Exercise requirements -> Repeat every line below exactly, word for word.

Stored data ->
..........
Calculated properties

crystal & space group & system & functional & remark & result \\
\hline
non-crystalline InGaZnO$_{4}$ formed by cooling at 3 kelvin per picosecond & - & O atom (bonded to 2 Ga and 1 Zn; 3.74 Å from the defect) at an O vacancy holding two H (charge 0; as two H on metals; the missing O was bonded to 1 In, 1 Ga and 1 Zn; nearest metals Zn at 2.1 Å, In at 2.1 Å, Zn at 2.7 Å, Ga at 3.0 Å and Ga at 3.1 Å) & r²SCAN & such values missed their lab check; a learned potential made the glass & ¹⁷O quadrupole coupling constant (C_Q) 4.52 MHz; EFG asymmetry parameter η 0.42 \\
..........
Output ->
Calculated properties

crystal & space group & system & functional & remark & result \\
\hline
non-crystalline InGaZnO$_{4}$ formed by cooling at 3 kelvin per picosecond & - & O atom (bonded to 2 Ga and 1 Zn; 3.74 Å from the defect) at an O vacancy holding two H (charge 0; as two H on metals; the missing O was bonded to 1 In, 1 Ga and 1 Zn; nearest metals Zn at 2.1 Å, In at 2.1 Å, Zn at 2.7 Å, Ga at 3.0 Å and Ga at 3.1 Å) & r²SCAN & such values missed their lab check; a learned potential made the glass & ¹⁷O quadrupole coupling constant (C_Q) 4.52 MHz; EFG asymmetry parameter η 0.42 \\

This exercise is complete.